What you should do: Repeat exactly, and only, the lines of the entries below from the one with "Te 19.482 17.37 8.247" through the one with "Te -12.326 23.469 8.264", both ends included.

Given records:

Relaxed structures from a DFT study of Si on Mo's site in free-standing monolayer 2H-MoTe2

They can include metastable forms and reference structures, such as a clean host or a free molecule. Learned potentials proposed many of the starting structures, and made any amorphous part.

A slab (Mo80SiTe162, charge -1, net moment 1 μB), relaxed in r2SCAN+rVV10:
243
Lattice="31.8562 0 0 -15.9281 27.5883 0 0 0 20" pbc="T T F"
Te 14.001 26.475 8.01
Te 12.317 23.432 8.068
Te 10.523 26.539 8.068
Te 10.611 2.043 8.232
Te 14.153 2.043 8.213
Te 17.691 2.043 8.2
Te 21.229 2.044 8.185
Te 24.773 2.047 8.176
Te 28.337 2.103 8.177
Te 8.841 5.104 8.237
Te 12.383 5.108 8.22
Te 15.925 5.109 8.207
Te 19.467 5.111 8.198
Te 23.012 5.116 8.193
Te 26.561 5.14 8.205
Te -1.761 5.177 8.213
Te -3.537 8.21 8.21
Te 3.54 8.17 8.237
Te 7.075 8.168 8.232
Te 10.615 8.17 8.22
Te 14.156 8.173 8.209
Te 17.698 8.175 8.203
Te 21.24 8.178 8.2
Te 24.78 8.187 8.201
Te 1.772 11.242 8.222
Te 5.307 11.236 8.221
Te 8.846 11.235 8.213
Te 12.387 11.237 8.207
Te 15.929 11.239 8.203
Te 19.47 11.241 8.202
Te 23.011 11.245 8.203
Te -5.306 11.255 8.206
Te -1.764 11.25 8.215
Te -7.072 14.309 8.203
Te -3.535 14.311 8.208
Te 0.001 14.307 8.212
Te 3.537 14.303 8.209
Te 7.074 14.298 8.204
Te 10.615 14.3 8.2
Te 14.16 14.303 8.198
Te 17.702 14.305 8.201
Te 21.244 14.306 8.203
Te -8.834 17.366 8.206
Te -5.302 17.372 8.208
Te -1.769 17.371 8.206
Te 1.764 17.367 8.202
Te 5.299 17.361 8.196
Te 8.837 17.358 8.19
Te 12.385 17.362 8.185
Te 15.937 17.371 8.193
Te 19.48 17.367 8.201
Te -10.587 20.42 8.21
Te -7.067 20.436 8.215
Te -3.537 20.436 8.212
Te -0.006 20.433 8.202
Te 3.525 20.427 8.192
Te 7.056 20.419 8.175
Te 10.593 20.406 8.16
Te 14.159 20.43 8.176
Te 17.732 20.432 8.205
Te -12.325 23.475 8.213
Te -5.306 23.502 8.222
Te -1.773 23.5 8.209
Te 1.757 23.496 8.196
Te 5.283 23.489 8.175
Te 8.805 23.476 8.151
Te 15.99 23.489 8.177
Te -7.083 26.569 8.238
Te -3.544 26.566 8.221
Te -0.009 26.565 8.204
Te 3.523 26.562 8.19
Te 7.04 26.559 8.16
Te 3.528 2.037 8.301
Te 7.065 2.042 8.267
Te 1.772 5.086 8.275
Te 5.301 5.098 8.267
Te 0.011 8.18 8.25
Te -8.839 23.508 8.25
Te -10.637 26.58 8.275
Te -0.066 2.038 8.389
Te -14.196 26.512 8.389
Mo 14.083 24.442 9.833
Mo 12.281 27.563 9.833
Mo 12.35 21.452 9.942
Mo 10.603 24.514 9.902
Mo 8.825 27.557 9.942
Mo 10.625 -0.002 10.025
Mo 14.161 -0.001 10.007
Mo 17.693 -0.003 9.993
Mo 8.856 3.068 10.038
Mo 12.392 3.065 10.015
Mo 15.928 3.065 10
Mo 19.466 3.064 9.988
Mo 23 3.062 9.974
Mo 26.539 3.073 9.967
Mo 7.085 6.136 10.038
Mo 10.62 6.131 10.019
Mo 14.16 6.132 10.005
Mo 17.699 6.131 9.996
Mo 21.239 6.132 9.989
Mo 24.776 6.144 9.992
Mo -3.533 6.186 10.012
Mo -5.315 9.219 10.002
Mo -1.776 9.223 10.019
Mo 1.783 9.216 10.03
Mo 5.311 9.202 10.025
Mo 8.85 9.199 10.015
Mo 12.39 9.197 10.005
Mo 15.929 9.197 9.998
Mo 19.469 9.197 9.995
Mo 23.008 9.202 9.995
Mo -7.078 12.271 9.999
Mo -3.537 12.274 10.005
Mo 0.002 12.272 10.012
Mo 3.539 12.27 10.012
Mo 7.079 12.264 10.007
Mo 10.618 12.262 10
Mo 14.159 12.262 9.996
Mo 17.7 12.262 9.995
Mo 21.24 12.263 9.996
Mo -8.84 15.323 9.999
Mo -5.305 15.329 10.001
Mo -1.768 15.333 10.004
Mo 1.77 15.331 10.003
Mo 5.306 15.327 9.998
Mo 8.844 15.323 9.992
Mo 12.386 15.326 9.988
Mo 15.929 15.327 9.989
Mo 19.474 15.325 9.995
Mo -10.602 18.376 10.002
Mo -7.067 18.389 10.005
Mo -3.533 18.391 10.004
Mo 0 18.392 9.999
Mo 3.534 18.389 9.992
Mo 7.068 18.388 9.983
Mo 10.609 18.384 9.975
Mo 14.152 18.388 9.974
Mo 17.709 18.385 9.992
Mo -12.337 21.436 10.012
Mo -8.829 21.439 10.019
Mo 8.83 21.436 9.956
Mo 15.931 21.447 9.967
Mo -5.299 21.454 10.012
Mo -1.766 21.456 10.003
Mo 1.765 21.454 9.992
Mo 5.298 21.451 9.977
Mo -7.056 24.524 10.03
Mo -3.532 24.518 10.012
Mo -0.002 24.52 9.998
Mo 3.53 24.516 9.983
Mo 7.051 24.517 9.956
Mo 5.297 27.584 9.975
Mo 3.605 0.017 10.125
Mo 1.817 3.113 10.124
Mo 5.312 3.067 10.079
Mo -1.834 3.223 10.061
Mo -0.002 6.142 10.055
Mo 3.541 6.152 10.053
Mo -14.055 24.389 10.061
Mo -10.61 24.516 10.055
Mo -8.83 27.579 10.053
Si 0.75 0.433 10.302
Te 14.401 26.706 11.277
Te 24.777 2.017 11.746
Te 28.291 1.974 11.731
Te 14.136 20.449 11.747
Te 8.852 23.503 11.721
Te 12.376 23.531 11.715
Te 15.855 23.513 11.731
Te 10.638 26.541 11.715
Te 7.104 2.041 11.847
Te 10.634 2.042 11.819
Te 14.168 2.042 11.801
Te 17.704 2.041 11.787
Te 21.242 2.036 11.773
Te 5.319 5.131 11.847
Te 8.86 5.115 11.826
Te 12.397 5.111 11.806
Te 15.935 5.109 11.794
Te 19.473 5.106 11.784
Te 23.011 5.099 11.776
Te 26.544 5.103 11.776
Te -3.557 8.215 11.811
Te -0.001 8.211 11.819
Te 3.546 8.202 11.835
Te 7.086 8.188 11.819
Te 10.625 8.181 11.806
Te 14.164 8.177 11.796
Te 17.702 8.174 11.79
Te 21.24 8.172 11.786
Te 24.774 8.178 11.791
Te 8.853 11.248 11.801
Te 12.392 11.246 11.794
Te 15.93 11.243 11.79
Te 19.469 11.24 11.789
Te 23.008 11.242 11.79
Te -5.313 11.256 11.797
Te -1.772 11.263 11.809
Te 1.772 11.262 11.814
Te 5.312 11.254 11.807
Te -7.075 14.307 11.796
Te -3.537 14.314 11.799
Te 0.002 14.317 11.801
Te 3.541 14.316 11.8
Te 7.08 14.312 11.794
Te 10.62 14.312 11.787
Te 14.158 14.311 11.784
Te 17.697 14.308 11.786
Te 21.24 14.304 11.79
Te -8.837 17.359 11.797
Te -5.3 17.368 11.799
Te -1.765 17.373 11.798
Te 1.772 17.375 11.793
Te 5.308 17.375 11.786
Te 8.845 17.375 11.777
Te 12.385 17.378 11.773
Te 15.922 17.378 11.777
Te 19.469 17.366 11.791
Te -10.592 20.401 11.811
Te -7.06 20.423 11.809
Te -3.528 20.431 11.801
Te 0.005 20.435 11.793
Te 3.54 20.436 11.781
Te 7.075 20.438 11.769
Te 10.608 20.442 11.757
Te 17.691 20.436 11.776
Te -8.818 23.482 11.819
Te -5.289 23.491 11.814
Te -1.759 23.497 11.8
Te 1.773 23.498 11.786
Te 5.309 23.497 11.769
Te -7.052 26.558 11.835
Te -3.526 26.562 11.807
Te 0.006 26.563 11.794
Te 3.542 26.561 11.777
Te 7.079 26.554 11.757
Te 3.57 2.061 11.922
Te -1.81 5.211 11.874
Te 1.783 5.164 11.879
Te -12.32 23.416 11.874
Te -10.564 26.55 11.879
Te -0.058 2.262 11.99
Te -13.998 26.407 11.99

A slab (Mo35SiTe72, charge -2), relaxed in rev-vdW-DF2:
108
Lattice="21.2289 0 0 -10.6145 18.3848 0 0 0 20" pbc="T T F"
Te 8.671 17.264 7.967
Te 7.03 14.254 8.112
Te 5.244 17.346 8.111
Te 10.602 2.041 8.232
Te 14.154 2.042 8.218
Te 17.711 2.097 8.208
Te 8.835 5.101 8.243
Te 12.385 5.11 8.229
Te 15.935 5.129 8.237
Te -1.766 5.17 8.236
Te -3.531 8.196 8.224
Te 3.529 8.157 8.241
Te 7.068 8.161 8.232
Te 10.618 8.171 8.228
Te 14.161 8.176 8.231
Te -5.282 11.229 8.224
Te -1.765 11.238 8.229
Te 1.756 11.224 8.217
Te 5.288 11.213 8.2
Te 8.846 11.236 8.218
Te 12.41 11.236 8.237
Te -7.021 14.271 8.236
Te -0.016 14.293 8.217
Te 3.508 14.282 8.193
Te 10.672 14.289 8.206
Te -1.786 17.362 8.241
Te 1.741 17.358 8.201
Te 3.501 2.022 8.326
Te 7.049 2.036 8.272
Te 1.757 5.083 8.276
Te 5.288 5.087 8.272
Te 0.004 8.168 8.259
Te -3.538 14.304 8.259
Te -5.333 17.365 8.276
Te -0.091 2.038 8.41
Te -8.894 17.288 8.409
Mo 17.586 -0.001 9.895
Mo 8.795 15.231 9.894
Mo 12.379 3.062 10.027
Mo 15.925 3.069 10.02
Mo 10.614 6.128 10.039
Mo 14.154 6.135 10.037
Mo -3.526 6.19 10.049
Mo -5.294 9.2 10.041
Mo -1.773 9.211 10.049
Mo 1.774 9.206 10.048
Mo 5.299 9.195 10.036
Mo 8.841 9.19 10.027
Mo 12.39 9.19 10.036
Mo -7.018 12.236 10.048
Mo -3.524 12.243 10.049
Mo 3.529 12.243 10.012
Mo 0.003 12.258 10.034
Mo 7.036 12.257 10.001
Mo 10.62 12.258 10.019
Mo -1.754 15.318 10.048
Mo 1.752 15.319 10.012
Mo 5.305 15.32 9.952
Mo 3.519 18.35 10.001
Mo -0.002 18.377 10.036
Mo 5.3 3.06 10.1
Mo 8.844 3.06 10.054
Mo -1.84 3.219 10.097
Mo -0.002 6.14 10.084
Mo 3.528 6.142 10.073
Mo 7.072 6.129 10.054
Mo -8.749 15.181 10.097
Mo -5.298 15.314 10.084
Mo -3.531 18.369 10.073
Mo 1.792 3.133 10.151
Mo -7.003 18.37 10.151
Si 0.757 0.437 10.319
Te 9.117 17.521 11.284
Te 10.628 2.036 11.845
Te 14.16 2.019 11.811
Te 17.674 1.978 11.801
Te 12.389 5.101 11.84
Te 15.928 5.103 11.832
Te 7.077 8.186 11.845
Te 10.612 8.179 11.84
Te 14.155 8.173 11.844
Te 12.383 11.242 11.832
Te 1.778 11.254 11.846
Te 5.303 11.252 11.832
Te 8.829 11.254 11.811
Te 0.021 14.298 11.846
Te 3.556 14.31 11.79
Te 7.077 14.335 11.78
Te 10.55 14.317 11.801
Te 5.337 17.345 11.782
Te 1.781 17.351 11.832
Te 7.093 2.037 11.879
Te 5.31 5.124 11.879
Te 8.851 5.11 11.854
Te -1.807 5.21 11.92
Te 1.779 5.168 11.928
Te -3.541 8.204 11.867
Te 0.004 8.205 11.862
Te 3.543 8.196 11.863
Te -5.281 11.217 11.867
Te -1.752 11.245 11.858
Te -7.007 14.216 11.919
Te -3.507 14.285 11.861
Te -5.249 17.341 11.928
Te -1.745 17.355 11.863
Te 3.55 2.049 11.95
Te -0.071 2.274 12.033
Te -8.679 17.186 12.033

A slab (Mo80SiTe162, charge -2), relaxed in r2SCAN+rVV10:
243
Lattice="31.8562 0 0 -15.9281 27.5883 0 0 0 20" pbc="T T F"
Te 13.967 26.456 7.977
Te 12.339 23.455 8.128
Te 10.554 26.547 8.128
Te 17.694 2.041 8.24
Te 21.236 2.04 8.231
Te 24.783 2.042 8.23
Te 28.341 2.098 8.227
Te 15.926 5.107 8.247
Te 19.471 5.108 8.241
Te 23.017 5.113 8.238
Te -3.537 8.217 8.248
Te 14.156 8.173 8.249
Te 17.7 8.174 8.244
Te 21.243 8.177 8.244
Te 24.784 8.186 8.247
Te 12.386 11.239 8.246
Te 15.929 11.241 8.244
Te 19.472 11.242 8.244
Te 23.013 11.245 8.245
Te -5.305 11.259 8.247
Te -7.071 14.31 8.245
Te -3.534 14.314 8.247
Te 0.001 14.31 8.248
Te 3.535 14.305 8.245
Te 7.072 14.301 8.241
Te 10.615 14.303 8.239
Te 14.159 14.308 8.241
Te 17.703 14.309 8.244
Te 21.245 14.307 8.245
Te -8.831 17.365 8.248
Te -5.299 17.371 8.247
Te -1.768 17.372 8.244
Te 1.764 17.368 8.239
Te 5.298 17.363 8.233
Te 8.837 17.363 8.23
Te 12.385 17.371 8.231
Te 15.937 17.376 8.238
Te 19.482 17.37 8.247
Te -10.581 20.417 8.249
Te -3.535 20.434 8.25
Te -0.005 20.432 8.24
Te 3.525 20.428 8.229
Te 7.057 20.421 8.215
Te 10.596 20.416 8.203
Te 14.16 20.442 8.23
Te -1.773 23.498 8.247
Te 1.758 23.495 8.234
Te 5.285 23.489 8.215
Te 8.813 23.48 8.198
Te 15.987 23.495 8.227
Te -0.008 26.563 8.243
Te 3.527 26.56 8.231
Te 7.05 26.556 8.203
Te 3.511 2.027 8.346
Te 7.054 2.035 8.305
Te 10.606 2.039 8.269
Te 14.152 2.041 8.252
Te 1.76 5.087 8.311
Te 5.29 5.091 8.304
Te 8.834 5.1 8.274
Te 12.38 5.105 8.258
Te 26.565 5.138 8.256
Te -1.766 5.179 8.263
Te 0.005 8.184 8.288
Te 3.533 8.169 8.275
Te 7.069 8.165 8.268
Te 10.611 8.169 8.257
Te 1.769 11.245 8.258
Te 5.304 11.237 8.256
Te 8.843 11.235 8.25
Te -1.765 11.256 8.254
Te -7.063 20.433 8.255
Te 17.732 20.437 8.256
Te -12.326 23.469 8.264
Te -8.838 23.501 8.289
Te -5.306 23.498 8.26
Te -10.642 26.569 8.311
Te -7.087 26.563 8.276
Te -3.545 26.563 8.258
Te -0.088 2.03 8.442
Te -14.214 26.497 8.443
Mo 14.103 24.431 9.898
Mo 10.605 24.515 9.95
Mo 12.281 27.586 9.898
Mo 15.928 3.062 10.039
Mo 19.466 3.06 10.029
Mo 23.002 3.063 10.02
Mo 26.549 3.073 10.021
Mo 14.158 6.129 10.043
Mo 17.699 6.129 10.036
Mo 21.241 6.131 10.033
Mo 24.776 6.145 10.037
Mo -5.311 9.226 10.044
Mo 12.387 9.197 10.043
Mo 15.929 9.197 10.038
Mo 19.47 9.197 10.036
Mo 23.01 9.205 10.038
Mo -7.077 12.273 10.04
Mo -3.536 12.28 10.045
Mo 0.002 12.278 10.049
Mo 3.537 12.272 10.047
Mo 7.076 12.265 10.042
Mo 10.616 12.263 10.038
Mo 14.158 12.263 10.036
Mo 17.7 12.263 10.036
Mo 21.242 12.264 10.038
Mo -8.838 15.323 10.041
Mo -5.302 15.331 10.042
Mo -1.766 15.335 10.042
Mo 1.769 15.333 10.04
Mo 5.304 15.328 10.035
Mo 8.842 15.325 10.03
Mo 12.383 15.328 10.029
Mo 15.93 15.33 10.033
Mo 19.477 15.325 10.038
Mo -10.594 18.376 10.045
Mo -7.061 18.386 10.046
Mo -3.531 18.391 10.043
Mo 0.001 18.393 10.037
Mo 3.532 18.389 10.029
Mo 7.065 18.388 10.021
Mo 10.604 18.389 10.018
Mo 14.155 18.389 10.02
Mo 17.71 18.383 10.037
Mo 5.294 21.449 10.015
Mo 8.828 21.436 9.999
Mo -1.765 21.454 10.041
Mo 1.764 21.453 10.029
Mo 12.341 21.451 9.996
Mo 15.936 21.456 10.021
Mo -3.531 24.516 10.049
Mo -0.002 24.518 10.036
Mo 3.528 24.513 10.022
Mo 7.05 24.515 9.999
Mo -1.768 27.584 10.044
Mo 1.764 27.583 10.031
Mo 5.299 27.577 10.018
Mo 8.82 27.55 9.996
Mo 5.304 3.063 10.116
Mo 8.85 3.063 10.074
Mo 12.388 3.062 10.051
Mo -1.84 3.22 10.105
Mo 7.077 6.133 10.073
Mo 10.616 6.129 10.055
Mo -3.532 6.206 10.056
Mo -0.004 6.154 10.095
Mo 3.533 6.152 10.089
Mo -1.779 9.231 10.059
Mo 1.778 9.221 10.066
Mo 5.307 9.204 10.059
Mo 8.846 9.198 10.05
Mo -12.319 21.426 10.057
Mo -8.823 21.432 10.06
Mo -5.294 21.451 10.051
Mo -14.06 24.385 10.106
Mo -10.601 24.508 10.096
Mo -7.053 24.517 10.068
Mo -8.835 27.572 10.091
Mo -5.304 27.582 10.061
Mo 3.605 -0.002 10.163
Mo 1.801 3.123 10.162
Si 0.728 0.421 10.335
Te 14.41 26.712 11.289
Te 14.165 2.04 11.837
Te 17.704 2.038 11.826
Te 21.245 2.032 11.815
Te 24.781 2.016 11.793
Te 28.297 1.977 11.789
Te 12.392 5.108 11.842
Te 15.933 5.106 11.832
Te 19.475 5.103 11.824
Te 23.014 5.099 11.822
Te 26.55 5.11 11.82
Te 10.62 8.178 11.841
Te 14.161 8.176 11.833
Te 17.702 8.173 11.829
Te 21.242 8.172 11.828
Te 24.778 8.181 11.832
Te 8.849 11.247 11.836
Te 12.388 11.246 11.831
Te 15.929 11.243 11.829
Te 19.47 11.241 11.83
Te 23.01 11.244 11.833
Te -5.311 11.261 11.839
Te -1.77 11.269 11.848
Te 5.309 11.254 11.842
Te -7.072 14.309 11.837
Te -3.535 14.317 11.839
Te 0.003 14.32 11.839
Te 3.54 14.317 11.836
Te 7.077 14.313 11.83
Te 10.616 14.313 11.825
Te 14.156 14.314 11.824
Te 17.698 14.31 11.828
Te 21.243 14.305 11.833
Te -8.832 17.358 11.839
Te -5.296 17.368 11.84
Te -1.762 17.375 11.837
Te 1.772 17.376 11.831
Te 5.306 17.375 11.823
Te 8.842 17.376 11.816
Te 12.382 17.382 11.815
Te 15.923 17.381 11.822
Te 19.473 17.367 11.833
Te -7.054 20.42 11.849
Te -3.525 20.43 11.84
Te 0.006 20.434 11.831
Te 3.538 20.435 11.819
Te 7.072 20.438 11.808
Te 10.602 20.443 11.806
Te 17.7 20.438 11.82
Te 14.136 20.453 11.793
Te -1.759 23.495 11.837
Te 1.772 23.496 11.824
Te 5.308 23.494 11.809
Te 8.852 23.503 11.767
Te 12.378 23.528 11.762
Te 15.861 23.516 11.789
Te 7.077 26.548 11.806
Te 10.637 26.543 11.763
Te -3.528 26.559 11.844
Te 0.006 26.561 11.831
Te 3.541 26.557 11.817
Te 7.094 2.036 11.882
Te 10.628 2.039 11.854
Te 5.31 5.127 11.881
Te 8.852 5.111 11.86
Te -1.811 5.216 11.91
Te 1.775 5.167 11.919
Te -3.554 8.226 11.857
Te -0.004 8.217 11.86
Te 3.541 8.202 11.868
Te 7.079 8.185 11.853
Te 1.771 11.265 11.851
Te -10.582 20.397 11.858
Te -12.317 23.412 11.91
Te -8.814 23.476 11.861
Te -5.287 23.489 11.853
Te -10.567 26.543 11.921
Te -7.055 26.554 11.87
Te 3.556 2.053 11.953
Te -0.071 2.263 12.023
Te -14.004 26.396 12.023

Output of the task:
Te 19.482 17.37 8.247
Te -10.581 20.417 8.249
Te -3.535 20.434 8.25
Te -0.005 20.432 8.24
Te 3.525 20.428 8.229
Te 7.057 20.421 8.215
Te 10.596 20.416 8.203
Te 14.16 20.442 8.23
Te -1.773 23.498 8.247
Te 1.758 23.495 8.234
Te 5.285 23.489 8.215
Te 8.813 23.48 8.198
Te 15.987 23.495 8.227
Te -0.008 26.563 8.243
Te 3.527 26.56 8.231
Te 7.05 26.556 8.203
Te 3.511 2.027 8.346
Te 7.054 2.035 8.305
Te 10.606 2.039 8.269
Te 14.152 2.041 8.252
Te 1.76 5.087 8.311
Te 5.29 5.091 8.304
Te 8.834 5.1 8.274
Te 12.38 5.105 8.258
Te 26.565 5.138 8.256
Te -1.766 5.179 8.263
Te 0.005 8.184 8.288
Te 3.533 8.169 8.275
Te 7.069 8.165 8.268
Te 10.611 8.169 8.257
Te 1.769 11.245 8.258
Te 5.304 11.237 8.256
Te 8.843 11.235 8.25
Te -1.765 11.256 8.254
Te -7.063 20.433 8.255
Te 17.732 20.437 8.256
Te -12.326 23.469 8.264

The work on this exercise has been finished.